Reproduce each line of the entries that carries "thermochemical".

Start of Source information

First-principles data

When a Hf atom (in C6H18HfN3; bonded to 3 N, and to Si of the surface) of the adsorbed product of the step Si-H* + Hf(NMe2)4 → Si-Hf(NMe2)3* + HNMe2 on 4H-SiC(0001) with a full monolayer of hydrogen atop the surface silicon atoms (coverage 1.02 per nm²) is calculated with r2SCAN+rVV10 (remark: the product may have lower forms), the internuclear distance of the hafnium-nitrogen bond is 2.02 Å, the d(Hf–Si_surf) is 2.92 Å and the perpendicular height above the outermost heavy atom of the adsorbate-free substrate is 3.1 Å.

We ran scalar-relativistic ωB97M-V on an isolated pair of neutral Be and P atoms (lowest electronic state found, head-on collision, by centre-of-mass energy) (remark: not checked against measurements) and found that its distance of closest approach at 1000 eV is 0.2497 Å and its distance of closest approach at 3000 eV is 0.1324 Å.

When adsorbed SiCl4 on Co/Si-terminated CoSi2(110) is calculated with detailed balance with unit sticking on rev-vdW-DF2 (remark: this method missed its lab check on binding energies), the log10 k_des(200 °C) in s⁻¹ is 11.8, the log10 k_des(300 °C) in s⁻¹ is 12.4 and the log10 k_des(400 °C) in s⁻¹ is 12.7.

When the reaction Mo(NtBu)2(NMe2)2 → Mo(NtBu)(NMe2)2* + NtBu* (Mo(NtBu)2(NMe2)2 = bis(tert-butylimido)bis(dimethylamido)molybdenum) at a full inhibitor layer of acetylacetone (enol) (bound by Hacac → C5H7O2* + ½ H2; 3.3 per nm²) on clean (110) surface of molybdenum (1.54 nm² cell) is calculated with optB88-vdW//r2SCAN+rVV10 (remark: not checked against measurements; from a constrained structure, not a true saddle; its electronic state is in doubt; the inhibitors move aside, over an unknown barrier), the transition-state energy relative to the separated reactants is 5.61 eV, the activation energy from the adsorbed state is 6.60 eV and the inhibitor-induced shift in transition-state energy (inhibited minus uninhibited surface, each at its best site) is 9.83 eV.

We ran LC-ωPBE-D3(BJ)/SMD//B3LYP-D4 on Al-O bond breaking by HF2⁻(aq) in Al2O3 modeled as an AlF2(H2O)-OAl(OH)2(H2O) cluster (3 further explicit waters, etchant at 1 mol/L, a path on which the metal first binds the new group) (remark: this method missed its lab check; includes the metal's uptake of water; the metal may hold too few waters; forms with a further bridge, which can be much lower, were left out) and found that its G_rel of the reactant complex (RC) at 25 °C, with the infinitely separated reactants set to zero is -8.9 kJ/mol, its relative Gibbs energy of TS1 (Al-F formation, 25 °C, separated reactants taken as zero) is 6.0 kJ/mol, its relative free energy ΔG of IM1 at 25 °C (bond still intact, new ligand other than water at the metal centre, separated reactants taken as zero) is -48.1 kJ/mol, its G(TS2) − G(separated reactants) for the Al–F bond-forming and H-transfer step at 25 °C is -21.1 kJ/mol, its Gibbs free energy change at 25 °C from the separated reactants to the second intermediate, with the bond intact and a new non-water ligand on the metal center is -58.2 kJ/mol and its ΔG‡ for Al-O bond cleavage via TS3 measured from the separated reactants at 25 °C is -27.3 kJ/mol.

When wurtzite AlN with Gd on 33.3% of the cation sites ((0001) film at 0% biaxial strain, one quasi-random Al32Gd16N48 cell, uniform polarization reversal through the layered hexagonal structure) is calculated with DFT (PBEsol), the ferroelectric polarization Ps along c, half of the total reversal 2P_s is 107.1 μC/cm².

We ran RPBE//r2SCAN+rVV10 on the reaction Zr(acac)2* + F* + Hacac(g) → Zr(acac)3* + HF(g) at a top Zr atom (originally bonded to 6 F) on β-ZrF4(-111) surface (1.80 nm² cell) (remark: not checked against measurements) and found that its reaction energy ΔE for taking up the ligand is 1.04 eV.

When N_O in low-density a-InGaZnO4 (4.75 g/cm³) is calculated with HSE06 (relaxed in HSE06) (remark: a learned potential made the glass; not checked against measurements, and a related check on crystals missed), the SD of the (+1/-1) CTL over sites is 0.19 eV, the SD of the (+1/0) CTL over sites is 0.44 eV, the SD of the (0/-1) CTL over sites is 0.27 eV, the std. dev. among sites of the +1/-1 transition energy level w.r.t. the VBM is 0.26 eV, the std. dev. among sites of the +1/0 transition energy level w.r.t. the VBM is 0.45 eV and the std. dev. among sites of the 0/-1 transition energy level w.r.t. the VBM is 0.34 eV.

When the reaction C4H7O2* + H* → C3H8 + CO2* at a full inhibitor layer of butanoic acid (bound by nPrCOOH + NH2* → C4H7O2* + NH3; 4.3 per nm²) on amorphous Si3N4 with surface densities of 4.3 NH2 and 4.3 NH per nm² (1.16 nm² cell) is calculated with transition-state theory on ωB97M-V//r2SCAN+rVV10 (remark: r2SCAN+rVV10 missed its lab check on layers' densities and losses; its edge-sharing tetrahedra may be unusually reactive; one patch of a glass that a learned potential made; the slab has a lower form), the Arrhenius activation energy for the forward reaction (250 °C) is 3.89 eV, the decadic logarithm of the rate constant for the forward step in s⁻¹ at 250 °C is -24.2 and the log10 of the backward rate constant (s⁻¹) at 250 °C is -22.5.

We ran PBEsol ΔSCF on r2SCAN+rVV10 geometries on a surface Al atom (bonded to 3 O, and to F of the adsorbate; 0.2 Å above the adsorbate-free surface's top heavy atom; one of 2 alike) beside intact adsorbed hexafluoroacetylacetone (enol) on Al2O3(0001) (α phase, clean surface) (coverage 0.73 per nm²) (remark: its lab check passed, but had no case like this; its calibration, in a metal, may not carry over; at best metastable, as a reacted form is lower; a bond of the surface opens) and found that its Al 2p3/2 XPS peak position on a binding-energy scale zeroed at the adsorbate-free surface's vacuum level and calibrated with one measured line is 78.87 eV.

When Ni-terminated δ-Ni2Si(001) with a flat, clean surface (cut with its top layer 0.38 Å above the next (Si) layer, primitive surface cell) is calculated with r2SCAN + Boltzmann transport (remark: this method missed its lab check on pure metals), the 1 − p, with p the Fuchs specularity parameter (0 for specular reflection) is 0.247, the surface-scattering contribution to the resistivity–thickness product per surface, thick-film limit, averaged over current directions is 4.49 μΩ cm nm, the thickness-normalised excess resistivity Δρ·d for one surface of a thick film, current in the [010] direction is 5.70 μΩ cm nm, the thickness-normalised excess resistivity Δρ·d for one surface of a thick film, current in the [100] direction is 3.29 μΩ cm nm, the surface diffuseness 1 − p of the unrelaxed structure (0 = fully specular) is 0.245 and the slope of film resistivity versus inverse thickness per surface, thick-film limit, if surface scattering were fully diffuse is 18.21 μΩ cm nm.

When the isolated neutral Ca–W diatomic system (lowest electronic state found) is calculated with scalar-relativistic r2SCAN, the energy of the next electron configuration found above the lowest at 0.9 Å separation is 0.20 eV, the energy of the next electron configuration found above the lowest at 1.1 Å separation is 0.93 eV, the energy of the next electron configuration found above the lowest at 1.2 Å separation is 0.10 eV, the energy of the next electron configuration found above the lowest at 1.3 Å separation is 0.07 eV, the energy of the next electron configuration found above the lowest at 1.4 Å separation is 0.40 eV and the energy of the next electron configuration found above the lowest at 1.5 Å separation is 0.68 eV.

We ran rev-vdW-DF2 on the reaction SiH2OCH(CH3)2* → SiHOCH(CH3)2* + H* on Si-terminated C49-TiSi2(021) (axes a < c < b) and found that its Si-H bond length in the transition state (breaking bond) is 2.23 Å, its abs(ν_imag) at the TS, rigid slab is 64 cm⁻¹, its Bader charge on the adsorbate in the transition state (net) is -0.52 e and its E_ZPE(TS) − E_ZPE(IS) is -0.07 eV.

When the gas-phase ion-pair formation e⁻ + In(OMe)2 → In(OMe)⁺ + OCH3⁻ + e⁻ is calculated with B2GP-PLYP-D3(BJ)//ωB97X-D3(BJ) (remark: not checked against measurements), the Eth (thermochemical, 0 K) is 7.93 eV.

We ran r2SCAN-D4//ωB97X-D3(BJ) on the gas-phase dissociative electron attachment e⁻ + Si(OEt)4 → Si(OEt)3⁻ + OEt (remark: not checked against measurements; a structure keeps a stray imaginary mode) and found that its Eth (thermochemical, 0 K) is 3.67 eV.

When a freestanding 1.17-nm-thick (10-10)-oriented thin film of elemental ruthenium (P6_3/mmc) (10 atomic layers, both faces Ru-terminated and cut 0.78 Å above the next layer, with 8.7 N atoms/nm² adsorbed in an ordered layer on the top face, 300 K, current along [0001]) is calculated with PBEsol on rescaled r2SCAN geometries (remark: not checked against measurements; functionals differ widely on its moments), the width-normalised Sharvin conductance GSh/W is 13.6 G₀/nm, the Sharvin conductance per unit area is 0.902 ×10¹⁵ S/m², the per-area ballistic conductance ratio (G/A)/(G/A)_bulk is 0.533, the (σ/τ)/(σ/τ)_bulk at equal constant τ is 0.258, the majority-spin fraction of the ballistic conductance is 53 % and the G_bal/G_bal,clean along the same crystal direction is 0.789.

End of Source information

:: Answer to the exercise ::
When the gas-phase ion-pair formation e⁻ + In(OMe)2 → In(OMe)⁺ + OCH3⁻ + e⁻ is calculated with B2GP-PLYP-D3(BJ)//ωB97X-D3(BJ) (remark: not checked against measurements), the Eth (thermochemical, 0 K) is 7.93 eV.
We ran r2SCAN-D4//ωB97X-D3(BJ) on the gas-phase dissociative electron attachment e⁻ + Si(OEt)4 → Si(OEt)3⁻ + OEt (remark: not checked against measurements; a structure keeps a stray imaginary mode) and found that its Eth (thermochemical, 0 K) is 3.67 eV.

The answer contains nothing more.